EXERCISE GOAL:
Go through the records underneath and write each one out again exactly.

PROVIDED INFORMATION:
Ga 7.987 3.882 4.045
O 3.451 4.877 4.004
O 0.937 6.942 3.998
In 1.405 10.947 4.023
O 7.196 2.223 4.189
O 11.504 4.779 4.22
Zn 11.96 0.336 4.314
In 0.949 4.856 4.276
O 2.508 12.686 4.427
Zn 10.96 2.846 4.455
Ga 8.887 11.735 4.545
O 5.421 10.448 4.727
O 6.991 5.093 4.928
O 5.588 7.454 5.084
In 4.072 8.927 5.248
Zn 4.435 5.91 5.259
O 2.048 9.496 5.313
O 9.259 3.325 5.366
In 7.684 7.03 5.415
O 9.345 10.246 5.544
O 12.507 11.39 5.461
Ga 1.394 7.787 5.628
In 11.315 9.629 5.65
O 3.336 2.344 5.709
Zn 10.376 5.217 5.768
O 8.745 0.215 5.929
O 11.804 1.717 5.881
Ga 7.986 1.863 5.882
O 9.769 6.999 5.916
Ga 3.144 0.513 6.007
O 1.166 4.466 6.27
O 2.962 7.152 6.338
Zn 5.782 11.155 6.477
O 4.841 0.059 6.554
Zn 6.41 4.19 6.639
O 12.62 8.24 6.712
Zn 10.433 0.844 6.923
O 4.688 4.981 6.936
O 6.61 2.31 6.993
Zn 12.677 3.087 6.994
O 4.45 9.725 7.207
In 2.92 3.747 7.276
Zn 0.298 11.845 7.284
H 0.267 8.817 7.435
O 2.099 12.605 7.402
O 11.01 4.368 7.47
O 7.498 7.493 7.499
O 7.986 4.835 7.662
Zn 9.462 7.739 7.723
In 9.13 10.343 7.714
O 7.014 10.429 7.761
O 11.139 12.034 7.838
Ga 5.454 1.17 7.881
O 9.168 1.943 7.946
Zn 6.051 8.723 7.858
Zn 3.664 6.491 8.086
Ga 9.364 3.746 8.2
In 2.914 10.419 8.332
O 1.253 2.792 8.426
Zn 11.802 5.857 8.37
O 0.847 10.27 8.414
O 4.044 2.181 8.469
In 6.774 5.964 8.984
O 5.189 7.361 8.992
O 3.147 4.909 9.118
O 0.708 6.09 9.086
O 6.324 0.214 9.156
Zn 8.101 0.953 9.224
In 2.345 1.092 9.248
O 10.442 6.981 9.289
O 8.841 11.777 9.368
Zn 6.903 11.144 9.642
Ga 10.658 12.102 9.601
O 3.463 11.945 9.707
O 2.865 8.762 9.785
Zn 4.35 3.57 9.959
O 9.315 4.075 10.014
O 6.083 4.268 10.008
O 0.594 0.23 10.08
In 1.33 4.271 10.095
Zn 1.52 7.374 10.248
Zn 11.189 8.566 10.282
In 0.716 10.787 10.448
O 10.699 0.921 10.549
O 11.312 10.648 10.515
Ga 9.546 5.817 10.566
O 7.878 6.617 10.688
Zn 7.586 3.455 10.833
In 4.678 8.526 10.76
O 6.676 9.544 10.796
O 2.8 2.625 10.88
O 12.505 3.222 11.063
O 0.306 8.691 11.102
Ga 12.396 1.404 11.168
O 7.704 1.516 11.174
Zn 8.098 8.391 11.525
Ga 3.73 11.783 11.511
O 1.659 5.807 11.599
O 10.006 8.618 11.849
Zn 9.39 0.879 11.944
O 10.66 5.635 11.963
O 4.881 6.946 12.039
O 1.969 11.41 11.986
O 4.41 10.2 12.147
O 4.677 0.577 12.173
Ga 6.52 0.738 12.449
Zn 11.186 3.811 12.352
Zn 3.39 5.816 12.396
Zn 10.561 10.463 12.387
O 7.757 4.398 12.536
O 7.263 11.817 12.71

YOUR SOLUTION:
Ga 7.987 3.882 4.045
O 3.451 4.877 4.004
O 0.937 6.942 3.998
In 1.405 10.947 4.023
O 7.196 2.223 4.189
O 11.504 4.779 4.22
Zn 11.96 0.336 4.314
In 0.949 4.856 4.276
O 2.508 12.686 4.427
Zn 10.96 2.846 4.455
Ga 8.887 11.735 4.545
O 5.421 10.448 4.727
O 6.991 5.093 4.928
O 5.588 7.454 5.084
In 4.072 8.927 5.248
Zn 4.435 5.91 5.259
O 2.048 9.496 5.313
O 9.259 3.325 5.366
In 7.684 7.03 5.415
O 9.345 10.246 5.544
O 12.507 11.39 5.461
Ga 1.394 7.787 5.628
In 11.315 9.629 5.65
O 3.336 2.344 5.709
Zn 10.376 5.217 5.768
O 8.745 0.215 5.929
O 11.804 1.717 5.881
Ga 7.986 1.863 5.882
O 9.769 6.999 5.916
Ga 3.144 0.513 6.007
O 1.166 4.466 6.27
O 2.962 7.152 6.338
Zn 5.782 11.155 6.477
O 4.841 0.059 6.554
Zn 6.41 4.19 6.639
O 12.62 8.24 6.712
Zn 10.433 0.844 6.923
O 4.688 4.981 6.936
O 6.61 2.31 6.993
Zn 12.677 3.087 6.994
O 4.45 9.725 7.207
In 2.92 3.747 7.276
Zn 0.298 11.845 7.284
H 0.267 8.817 7.435
O 2.099 12.605 7.402
O 11.01 4.368 7.47
O 7.498 7.493 7.499
O 7.986 4.835 7.662
Zn 9.462 7.739 7.723
In 9.13 10.343 7.714
O 7.014 10.429 7.761
O 11.139 12.034 7.838
Ga 5.454 1.17 7.881
O 9.168 1.943 7.946
Zn 6.051 8.723 7.858
Zn 3.664 6.491 8.086
Ga 9.364 3.746 8.2
In 2.914 10.419 8.332
O 1.253 2.792 8.426
Zn 11.802 5.857 8.37
O 0.847 10.27 8.414
O 4.044 2.181 8.469
In 6.774 5.964 8.984
O 5.189 7.361 8.992
O 3.147 4.909 9.118
O 0.708 6.09 9.086
O 6.324 0.214 9.156
Zn 8.101 0.953 9.224
In 2.345 1.092 9.248
O 10.442 6.981 9.289
O 8.841 11.777 9.368
Zn 6.903 11.144 9.642
Ga 10.658 12.102 9.601
O 3.463 11.945 9.707
O 2.865 8.762 9.785
Zn 4.35 3.57 9.959
O 9.315 4.075 10.014
O 6.083 4.268 10.008
O 0.594 0.23 10.08
In 1.33 4.271 10.095
Zn 1.52 7.374 10.248
Zn 11.189 8.566 10.282
In 0.716 10.787 10.448
O 10.699 0.921 10.549
O 11.312 10.648 10.515
Ga 9.546 5.817 10.566
O 7.878 6.617 10.688
Zn 7.586 3.455 10.833
In 4.678 8.526 10.76
O 6.676 9.544 10.796
O 2.8 2.625 10.88
O 12.505 3.222 11.063
O 0.306 8.691 11.102
Ga 12.396 1.404 11.168
O 7.704 1.516 11.174
Zn 8.098 8.391 11.525
Ga 3.73 11.783 11.511
O 1.659 5.807 11.599
O 10.006 8.618 11.849
Zn 9.39 0.879 11.944
O 10.66 5.635 11.963
O 4.881 6.946 12.039
O 1.969 11.41 11.986
O 4.41 10.2 12.147
O 4.677 0.577 12.173
Ga 6.52 0.738 12.449
Zn 11.186 3.811 12.352
Zn 3.39 5.816 12.396
Zn 10.561 10.463 12.387
O 7.757 4.398 12.536
O 7.263 11.817 12.71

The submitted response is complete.